* [REQUIRED ACTION]:
Return only the lines running from the top of the entries to the line with "[ML-r2SCAN+rVV10] non-crystalline Y–Ti–O", inclusive, exactly as written.

┏━━

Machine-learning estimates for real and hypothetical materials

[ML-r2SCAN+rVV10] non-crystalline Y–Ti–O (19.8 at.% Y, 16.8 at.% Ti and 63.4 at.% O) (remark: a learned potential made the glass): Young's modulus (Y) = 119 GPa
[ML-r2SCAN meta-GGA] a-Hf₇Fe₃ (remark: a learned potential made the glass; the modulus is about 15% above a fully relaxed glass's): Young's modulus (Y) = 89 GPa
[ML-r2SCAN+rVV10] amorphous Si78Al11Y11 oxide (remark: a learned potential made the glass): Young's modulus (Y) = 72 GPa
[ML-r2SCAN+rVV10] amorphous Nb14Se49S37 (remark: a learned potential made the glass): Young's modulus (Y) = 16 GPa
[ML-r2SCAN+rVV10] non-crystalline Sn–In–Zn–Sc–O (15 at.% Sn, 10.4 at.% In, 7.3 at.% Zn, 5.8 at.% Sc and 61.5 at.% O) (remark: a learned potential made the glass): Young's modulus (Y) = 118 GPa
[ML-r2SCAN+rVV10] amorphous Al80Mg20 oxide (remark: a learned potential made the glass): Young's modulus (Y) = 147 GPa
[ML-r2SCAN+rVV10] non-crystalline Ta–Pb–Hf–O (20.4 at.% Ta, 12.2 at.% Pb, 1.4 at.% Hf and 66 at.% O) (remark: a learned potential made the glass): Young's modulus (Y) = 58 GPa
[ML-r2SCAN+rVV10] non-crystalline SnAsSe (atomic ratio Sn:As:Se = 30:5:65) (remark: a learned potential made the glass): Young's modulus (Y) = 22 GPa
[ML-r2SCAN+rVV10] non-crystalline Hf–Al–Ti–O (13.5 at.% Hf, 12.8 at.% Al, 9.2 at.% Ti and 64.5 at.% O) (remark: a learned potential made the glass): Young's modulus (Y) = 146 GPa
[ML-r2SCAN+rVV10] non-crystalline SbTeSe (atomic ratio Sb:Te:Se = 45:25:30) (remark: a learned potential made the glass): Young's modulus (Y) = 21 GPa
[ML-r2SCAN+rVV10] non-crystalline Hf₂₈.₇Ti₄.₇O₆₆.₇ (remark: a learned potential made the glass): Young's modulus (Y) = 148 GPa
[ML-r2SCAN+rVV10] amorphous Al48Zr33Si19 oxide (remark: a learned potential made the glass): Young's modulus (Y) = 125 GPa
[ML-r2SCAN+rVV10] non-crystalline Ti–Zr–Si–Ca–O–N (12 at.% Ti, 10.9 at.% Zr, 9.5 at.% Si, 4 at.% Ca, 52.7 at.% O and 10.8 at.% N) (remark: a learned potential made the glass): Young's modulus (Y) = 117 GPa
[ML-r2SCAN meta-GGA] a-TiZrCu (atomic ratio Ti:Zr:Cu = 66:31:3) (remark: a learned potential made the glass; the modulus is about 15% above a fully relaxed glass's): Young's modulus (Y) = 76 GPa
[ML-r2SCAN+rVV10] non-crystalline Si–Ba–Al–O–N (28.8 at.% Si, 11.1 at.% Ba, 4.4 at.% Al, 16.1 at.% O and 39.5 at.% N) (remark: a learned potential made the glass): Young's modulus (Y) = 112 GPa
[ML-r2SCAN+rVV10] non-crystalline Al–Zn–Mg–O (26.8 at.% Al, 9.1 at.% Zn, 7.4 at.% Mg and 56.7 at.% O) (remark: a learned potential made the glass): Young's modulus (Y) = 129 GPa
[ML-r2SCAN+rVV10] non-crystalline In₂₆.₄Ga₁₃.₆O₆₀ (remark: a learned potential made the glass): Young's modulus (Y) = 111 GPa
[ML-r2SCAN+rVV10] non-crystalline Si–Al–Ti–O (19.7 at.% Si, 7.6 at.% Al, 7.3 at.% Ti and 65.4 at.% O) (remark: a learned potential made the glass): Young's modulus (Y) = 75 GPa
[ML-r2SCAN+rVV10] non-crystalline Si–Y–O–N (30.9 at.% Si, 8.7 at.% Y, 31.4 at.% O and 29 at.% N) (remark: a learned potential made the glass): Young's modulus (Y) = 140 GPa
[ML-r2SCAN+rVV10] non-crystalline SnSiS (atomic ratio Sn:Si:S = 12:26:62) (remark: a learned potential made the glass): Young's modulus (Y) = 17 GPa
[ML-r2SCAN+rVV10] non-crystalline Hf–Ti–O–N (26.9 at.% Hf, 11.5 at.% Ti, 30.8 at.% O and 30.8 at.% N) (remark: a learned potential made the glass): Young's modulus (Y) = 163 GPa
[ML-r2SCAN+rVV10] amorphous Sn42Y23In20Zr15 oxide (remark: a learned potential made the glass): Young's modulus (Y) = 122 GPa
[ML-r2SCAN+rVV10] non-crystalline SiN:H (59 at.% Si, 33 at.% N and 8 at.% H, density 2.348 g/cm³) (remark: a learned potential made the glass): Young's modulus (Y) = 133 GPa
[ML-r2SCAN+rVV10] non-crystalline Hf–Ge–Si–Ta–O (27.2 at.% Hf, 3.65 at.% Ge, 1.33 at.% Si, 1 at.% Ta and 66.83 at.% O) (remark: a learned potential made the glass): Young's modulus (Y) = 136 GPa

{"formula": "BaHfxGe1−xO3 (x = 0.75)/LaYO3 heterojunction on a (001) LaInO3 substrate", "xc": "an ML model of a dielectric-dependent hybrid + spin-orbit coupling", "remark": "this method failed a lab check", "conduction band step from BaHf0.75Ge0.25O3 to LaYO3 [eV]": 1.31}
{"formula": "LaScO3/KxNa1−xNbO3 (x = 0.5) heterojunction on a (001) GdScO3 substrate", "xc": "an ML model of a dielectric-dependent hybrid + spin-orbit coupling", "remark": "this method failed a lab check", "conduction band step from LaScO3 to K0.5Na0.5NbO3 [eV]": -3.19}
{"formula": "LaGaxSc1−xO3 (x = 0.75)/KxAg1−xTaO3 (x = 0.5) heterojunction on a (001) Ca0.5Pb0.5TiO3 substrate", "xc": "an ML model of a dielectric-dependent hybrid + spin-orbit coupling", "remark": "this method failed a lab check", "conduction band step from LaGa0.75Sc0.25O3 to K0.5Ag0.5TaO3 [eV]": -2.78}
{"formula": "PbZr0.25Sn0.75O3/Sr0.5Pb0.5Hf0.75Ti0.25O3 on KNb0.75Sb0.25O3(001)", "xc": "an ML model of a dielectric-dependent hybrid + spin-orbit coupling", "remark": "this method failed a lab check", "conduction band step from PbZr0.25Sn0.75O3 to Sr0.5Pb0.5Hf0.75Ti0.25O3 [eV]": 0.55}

┗━━

* [TASK ANSWER]:
Machine-learning estimates for real and hypothetical materials

[ML-r2SCAN+rVV10] non-crystalline Y–Ti–O (19.8 at.% Y, 16.8 at.% Ti and 63.4 at.% O) (remark: a learned potential made the glass): Young's modulus (Y) = 119 GPa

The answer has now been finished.